How to complete this task: Please give the data again exactly, with no line dropped.

Extracted information:
{"formula": "Hf₀.₅Zr₀.₅O₂ in the polar orthorhombic Pca2_1 structure with La replacing 6.25% and Sc replacing 6.25% of the cations, charge-balanced by vacancies on 3.12% of the O sites", "case": "stress-free, one quasi-random Hf14Zr14La2Sc2O62 cell", "xc": "DFT (LDA)", "remark": "the polar phase is strongly distorted", "⟨ε^S⟩, static relative permittivity": 26.1, "static dielectric constant for E ∥ a (long axis), clamped cell": 21.8, "ε22^S (static)": 26.7, "static dielectric tensor component ε33 at fixed strain, with 3 along the polar axis c": 29.6}
{"formula": "AlN (wurtzite), B content 8.33% of all cation sites, adjacent basal planes filled in turn by B", "case": "stress-free, Al44B4N48 cell", "xc": "DFT-r2SCAN", "remark": "the same calculation in r2SCAN+rVV10 missed its lab check", "piezoelectric coupling coefficient kt^2 [%]": 6.1}
{"formula": "bond scission in Mo(NH₂)(HF)F₅* to give Mo(NH₂)F₅* and HF* on a β-Mo₂N(001) slab terminated by Mo and N atoms", "xc": "harmonic transition-state theory on optB88-vdW//rev-vdW-DF2", "remark": "the same calculation in rev-vdW-DF2 missed its lab check on barriers", "200 °C forward rate constant, log10(k/s⁻¹)": 11.5, "300 °C forward rate constant, log10(k/s⁻¹)": 11.8, "400 °C forward rate constant, log10(k/s⁻¹)": 11.9, "log10 of the reverse rate constant in s⁻¹ at 300 °C, per site at unit coverages": 9.7}
{"formula": "Zr-O cleavage by aqueous HO₂⁻ (O-O bond preserved) in a Zr(OH)₃-OZr(OH)₃ cluster representing ZrO₂", "case": "3 further explicit waters, etchant at 1 mol/L, a path on which the metal first binds the new group", "xc": "r²SCAN-D4/SMD//B3LYP-D4", "remark": "this method missed its lab check; the change with temperature is unreliable; the metal has fewer neighbors than in many solids, so may react far more easily than its film; the metal may hold too few waters; ωB97M-V's barriers on metals are below measured ones; forms with a further bridge, which can be much lower, were left out", "log10 of the per-bond transition state theory rate in s⁻¹ at 80 °C in 1 M etchant": 6.0}
{"formula": "CHCHCCH dissociation into C₂H₂ and CHC on the Si-terminated (011) surface of IrSi (lattice axes b < a < c)", "xc": "r²SCAN+rVV10//rev-vdW-DF2", "remark": "not checked against measurements", "surface reaction energy ΔE, each adsorbate in its own cell [eV]": 0.67}
{"formula": "Al occupying Ti sites at the (113) twin plane in C54 TiSi₂", "case": "1.4 solute atoms per nm², with a the shortest axis and c the longest", "xc": "DFT-r2SCAN", "remark": "not checked against measurements", "lowest segregation energy relative to the same kind of site in bulk TiSi₂ (negative if bound) [eV]": -1.39}
{"formula": "Ga₂O₃ with an amorphous structure", "case": "O atom (neighbours Ga at 1.87 Å (which has 3 O), Ga at 1.87 Å (4 O), Ga at 1.94 Å (5 O); 2.42 Å from the defect) at an O vacancy (charge 0; the missing O was bonded to 3 Ga; nearest metals Ga at 1.3 Å, Ga at 1.7 Å, Ga at 3.0 Å, Ga at 3.2 Å and Ga at 3.3 Å), 1 eV broadening, energy scale calibrated to ZnO's measured peak", "xc": "r²SCAN with a full core hole", "remark": "such values missed their lab check; a learned potential made the glass; includes a lasting rearrangement of the glass", "leading-edge position of the O K-edge XAS at σ_abs = 0.25 Mb [eV]": 532.78, "O K-edge XAS centroid (528–548 eV) [eV]": 538.86, "O K-edge XAS peak position (1st of 4 peaks) [eV]": 535.1, "hν at the 2nd of 4 O K-edge absorption maxima [eV]": 537.0, "O K-edge absorption peak energy (3rd of 4 peaks) [eV]": 539.3, "energy of the 4th of 4 peaks in the oxygen K-edge X-ray absorption spectrum [eV]": 544.2}
{"formula": "ordinary oxygen site in the vicinity of the interface of amorphous SiO₂ on amorphous InGaZnO₄, model #2", "case": "6.6 Å into the amorphous InGaZnO4 from interface 1, total charge +1, reaction: O-H → H on another O, sought towards the channel's middle", "xc": "HSE06 + transition-state theory with a kT/h prefactor", "remark": "one path at one site in one model; not checked against measurements", "common logarithm of the forward rate coefficient in s⁻¹, with zero-point correction, at 125 °C": 10.7, "common logarithm of the forward rate coefficient in s⁻¹, with zero-point correction, at 400 °C": 11.8, "log10 kr (s⁻¹, ZPE-corrected, T = 125 °C)": -13.1, "log10 kr (s⁻¹, ZPE-corrected, T = 400 °C)": -2.2}
{"formula": "monoclinic HfO2", "sg": "P21/c", "case": "F on O's site next to interstitial H, on the O site with 3 Hf neighbours at a mean 2.08 Å, net spin 0 μB at charge +2 and 1 μB at charge +1", "xc": "DFT-r2SCAN", "remark": "one charge is never the lowest (negative U); the pair isn't bound at some charges; the host also self-traps holes; such values missed their lab check", "emission linewidth at 0 K for hole capture by the +1 charge state [eV]": 0.53}
{"formula": "CH₃CO(a) → CH₂CO(a) + H(a) on the Mo(110) facet", "xc": "RPBE//rev-vdW-DF2", "transition-state energy relative to the adsorbed reactant [eV]": 0.52}
{"formula": "ytterbium-doped Hf₀.₅Zr₀.₅O₂, antipolar orthorhombic phase (Pbca), 18.8% of cation sites doped, 4.69% of oxygen sites vacant as compensation", "case": "stress-free, one quasi-random Hf13Zr13Yb6O61 cell", "xc": "r²SCAN+rVV10", "remark": "a more distorted form of the stress-free antipolar phase is lower", "effective coordination number of Yb": 6.6, "average bond length lav of Yb [Å]": 2.247, "effective coordination number of Hf": 6.6, "average bond length lav of Hf [Å]": 2.125, "effective coordination number of Zr": 6.5, "average bond length lav of Zr [Å]": 2.142}
{"formula": "gas-phase reaction C6H5NH2 + cyclo[CH2SiH2CH2SiH2] → C6H5NHSiH2CH2SiH2CH3", "case": "second reactant: a molecular model of a carbosilane ring of two Si; surface modeled: a low-k organosilicate", "xc": "ωB97X-D3(BJ)", "internuclear separation of the reacting H–N bond in the first reactant [Å]": 1.01, "MBO of the reacting H–N bond in reactant 1": 0.98, "r(Si-C) for the reacting bond of reactant 2 [Å]": 1.89, "Mayer bond order of the reacting Si-C bond in the second reactant": 1.03, "Hirshfeld charge of the reacting Si atom in the second reactant [e]": 0.34}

Answer space:
{"formula": "Hf₀.₅Zr₀.₅O₂ in the polar orthorhombic Pca2_1 structure with La replacing 6.25% and Sc replacing 6.25% of the cations, charge-balanced by vacancies on 3.12% of the O sites", "case": "stress-free, one quasi-random Hf14Zr14La2Sc2O62 cell", "xc": "DFT (LDA)", "remark": "the polar phase is strongly distorted", "⟨ε^S⟩, static relative permittivity": 26.1, "static dielectric constant for E ∥ a (long axis), clamped cell": 21.8, "ε22^S (static)": 26.7, "static dielectric tensor component ε33 at fixed strain, with 3 along the polar axis c": 29.6}
{"formula": "AlN (wurtzite), B content 8.33% of all cation sites, adjacent basal planes filled in turn by B", "case": "stress-free, Al44B4N48 cell", "xc": "DFT-r2SCAN", "remark": "the same calculation in r2SCAN+rVV10 missed its lab check", "piezoelectric coupling coefficient kt^2 [%]": 6.1}
{"formula": "bond scission in Mo(NH₂)(HF)F₅* to give Mo(NH₂)F₅* and HF* on a β-Mo₂N(001) slab terminated by Mo and N atoms", "xc": "harmonic transition-state theory on optB88-vdW//rev-vdW-DF2", "remark": "the same calculation in rev-vdW-DF2 missed its lab check on barriers", "200 °C forward rate constant, log10(k/s⁻¹)": 11.5, "300 °C forward rate constant, log10(k/s⁻¹)": 11.8, "400 °C forward rate constant, log10(k/s⁻¹)": 11.9, "log10 of the reverse rate constant in s⁻¹ at 300 °C, per site at unit coverages": 9.7}
{"formula": "Zr-O cleavage by aqueous HO₂⁻ (O-O bond preserved) in a Zr(OH)₃-OZr(OH)₃ cluster representing ZrO₂", "case": "3 further explicit waters, etchant at 1 mol/L, a path on which the metal first binds the new group", "xc": "r²SCAN-D4/SMD//B3LYP-D4", "remark": "this method missed its lab check; the change with temperature is unreliable; the metal has fewer neighbors than in many solids, so may react far more easily than its film; the metal may hold too few waters; ωB97M-V's barriers on metals are below measured ones; forms with a further bridge, which can be much lower, were left out", "log10 of the per-bond transition state theory rate in s⁻¹ at 80 °C in 1 M etchant": 6.0}
{"formula": "CHCHCCH dissociation into C₂H₂ and CHC on the Si-terminated (011) surface of IrSi (lattice axes b < a < c)", "xc": "r²SCAN+rVV10//rev-vdW-DF2", "remark": "not checked against measurements", "surface reaction energy ΔE, each adsorbate in its own cell [eV]": 0.67}
{"formula": "Al occupying Ti sites at the (113) twin plane in C54 TiSi₂", "case": "1.4 solute atoms per nm², with a the shortest axis and c the longest", "xc": "DFT-r2SCAN", "remark": "not checked against measurements", "lowest segregation energy relative to the same kind of site in bulk TiSi₂ (negative if bound) [eV]": -1.39}
{"formula": "Ga₂O₃ with an amorphous structure", "case": "O atom (neighbours Ga at 1.87 Å (which has 3 O), Ga at 1.87 Å (4 O), Ga at 1.94 Å (5 O); 2.42 Å from the defect) at an O vacancy (charge 0; the missing O was bonded to 3 Ga; nearest metals Ga at 1.3 Å, Ga at 1.7 Å, Ga at 3.0 Å, Ga at 3.2 Å and Ga at 3.3 Å), 1 eV broadening, energy scale calibrated to ZnO's measured peak", "xc": "r²SCAN with a full core hole", "remark": "such values missed their lab check; a learned potential made the glass; includes a lasting rearrangement of the glass", "leading-edge position of the O K-edge XAS at σ_abs = 0.25 Mb [eV]": 532.78, "O K-edge XAS centroid (528–548 eV) [eV]": 538.86, "O K-edge XAS peak position (1st of 4 peaks) [eV]": 535.1, "hν at the 2nd of 4 O K-edge absorption maxima [eV]": 537.0, "O K-edge absorption peak energy (3rd of 4 peaks) [eV]": 539.3, "energy of the 4th of 4 peaks in the oxygen K-edge X-ray absorption spectrum [eV]": 544.2}
{"formula": "ordinary oxygen site in the vicinity of the interface of amorphous SiO₂ on amorphous InGaZnO₄, model #2", "case": "6.6 Å into the amorphous InGaZnO4 from interface 1, total charge +1, reaction: O-H → H on another O, sought towards the channel's middle", "xc": "HSE06 + transition-state theory with a kT/h prefactor", "remark": "one path at one site in one model; not checked against measurements", "common logarithm of the forward rate coefficient in s⁻¹, with zero-point correction, at 125 °C": 10.7, "common logarithm of the forward rate coefficient in s⁻¹, with zero-point correction, at 400 °C": 11.8, "log10 kr (s⁻¹, ZPE-corrected, T = 125 °C)": -13.1, "log10 kr (s⁻¹, ZPE-corrected, T = 400 °C)": -2.2}
{"formula": "monoclinic HfO2", "sg": "P21/c", "case": "F on O's site next to interstitial H, on the O site with 3 Hf neighbours at a mean 2.08 Å, net spin 0 μB at charge +2 and 1 μB at charge +1", "xc": "DFT-r2SCAN", "remark": "one charge is never the lowest (negative U); the pair isn't bound at some charges; the host also self-traps holes; such values missed their lab check", "emission linewidth at 0 K for hole capture by the +1 charge state [eV]": 0.53}
{"formula": "CH₃CO(a) → CH₂CO(a) + H(a) on the Mo(110) facet", "xc": "RPBE//rev-vdW-DF2", "transition-state energy relative to the adsorbed reactant [eV]": 0.52}
{"formula": "ytterbium-doped Hf₀.₅Zr₀.₅O₂, antipolar orthorhombic phase (Pbca), 18.8% of cation sites doped, 4.69% of oxygen sites vacant as compensation", "case": "stress-free, one quasi-random Hf13Zr13Yb6O61 cell", "xc": "r²SCAN+rVV10", "remark": "a more distorted form of the stress-free antipolar phase is lower", "effective coordination number of Yb": 6.6, "average bond length lav of Yb [Å]": 2.247, "effective coordination number of Hf": 6.6, "average bond length lav of Hf [Å]": 2.125, "effective coordination number of Zr": 6.5, "average bond length lav of Zr [Å]": 2.142}
{"formula": "gas-phase reaction C6H5NH2 + cyclo[CH2SiH2CH2SiH2] → C6H5NHSiH2CH2SiH2CH3", "case": "second reactant: a molecular model of a carbosilane ring of two Si; surface modeled: a low-k organosilicate", "xc": "ωB97X-D3(BJ)", "internuclear separation of the reacting H–N bond in the first reactant [Å]": 1.01, "MBO of the reacting H–N bond in reactant 1": 0.98, "r(Si-C) for the reacting bond of reactant 2 [Å]": 1.89, "Mayer bond order of the reacting Si-C bond in the second reactant": 1.03, "Hirshfeld charge of the reacting Si atom in the second reactant [e]": 0.34}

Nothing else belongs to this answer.